> _Exercise aim_:
Among the entries below, count the lines with "cubic" in them and state the total without comment.

> _Material provided_:
= = = =
## rhombohedral V2Cr3RuI8Cl9 (space group #160)
ML-r2SCAN+U+rVV10 results
effective mass of electrons: 6.5 m₀

## monoclinic CaMg5S6 (space group #12)
ML-r2SCAN, over all directions results
effective mass of electrons: 0.44 m₀

## monoclinic Ca2MgMoO6 (space group #14)
ML-r2SCAN results
effective mass of electrons: 1.81 m₀

## monoclinic SrPb2O2Br2 (space group #12)
ML-r2SCAN+rVV10 results
effective mass of electrons: 0.51 m₀

## cubic K2LiGaCl6 (space group #225)
ML-r2SCAN results
effective mass of electrons: 0.51 m₀

## cubic BiCu3Co4O12 (space group #204)
ML-r2SCAN+U results
effective mass of electrons: 2.45 m₀

## Ag4TiSe4 (space group I-42m)
ML-r2SCAN results
effective mass of electrons: 1.50 m₀

## K2NaGa7O12 (space group Pccn)
ML-r2SCAN results
effective mass of electrons: 0.37 m₀

## hexagonal K6ZnO4 (space group #186)
ML-r2SCAN+rVV10 results
effective mass of electrons: 0.45 m₀

## hexagonal Sc(BF4)3 (space group #176)
ML-r2SCAN results
effective mass of electrons: 20.3 m₀

## monoclinic Rb2ThF8 (space group #12)
ML-r2SCAN+rVV10 results
effective mass of electrons: 26.3 m₀

## cubic ordered Cs0.4K0.4Na0.2Cl (space group #221)
ML-r2SCAN+rVV10 results
effective mass of electrons: 0.42 m₀

## monoclinic BeInBrCl2 (space group #11)
ML-r2SCAN+rVV10 results
effective mass of electrons: 0.82 m₀

## NaCoAsO4 (space group R-3)
ML-r2SCAN+U results
effective mass of electrons: 0.47 m₀

## trigonal Zn3BN3 (space group #143)
ML-r2SCAN results
effective mass of electrons: 0.268 m₀

## monoclinic SrP7 (space group #14)
ML-r2SCAN results
effective mass of electrons: 0.97 m₀

## orthorhombic C7H4Cl2N4 (space group #35)
ML-r2SCAN+rVV10 results
effective mass of electrons: 4.8 m₀

## orthorhombic MgMnO3 (space group #59)
ML-r2SCAN+U results
effective mass of electrons: 1.43 m₀

## LiMg3AlO6 (space group R-3c)
ML-r2SCAN+U results
effective mass of electrons: 1.71 m₀

## triclinic TmMoO4Br (space group #2)
ML-r2SCAN results
effective mass of electrons: 1.79 m₀

## monoclinic Sr5BaS6 (space group #12)
ML-r2SCAN+rVV10 results
effective mass of electrons: 0.43 m₀

## monoclinic Ca2Tl4SnTe10Pb5 (space group #8)
ML-r2SCAN+rVV10 results
effective mass of electrons: 0.261 m₀

## triclinic Gd3Y5O12 (space group #1)
ML-r2SCAN results
effective mass of electrons: 0.61 m₀

## trigonal Ca3LaH9 (space group #164)
ML-r2SCAN results
effective mass of electrons: 0.67 m₀

## ZnAl2GeSe6 (space group P-4)
ML-r2SCAN results
effective mass of electrons: 0.49 m₀

## tetragonal YScHg2S4 (space group #122)
ML-r2SCAN results
effective mass of electrons: 0.53 m₀

## tetragonal RbMg4(PO4)3 (space group #136)
ML-r2SCAN results
effective mass of electrons: 0.49 m₀

## AgRuF5 (space group C2/c)
ML-r2SCAN+U results
effective mass of electrons: 20.0 m₀

## LaAgCu2F8 (space group I-4)
ML-r2SCAN results
effective mass of electrons: 15.2 m₀

## monoclinic K2Ge3Cl8 (space group #12)
ML-r2SCAN+rVV10 results
effective mass of electrons: 0.79 m₀

## cubic ordered K0.25Na0.75CdF3 (space group #204)
ML-r2SCAN results
effective mass of electrons: 0.50 m₀

## triclinic ZnC6O3NH14Cl (space group #2)
ML-r2SCAN+rVV10 results
effective mass of electrons: 1.97 m₀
= = = =
> _Response to this task_:
4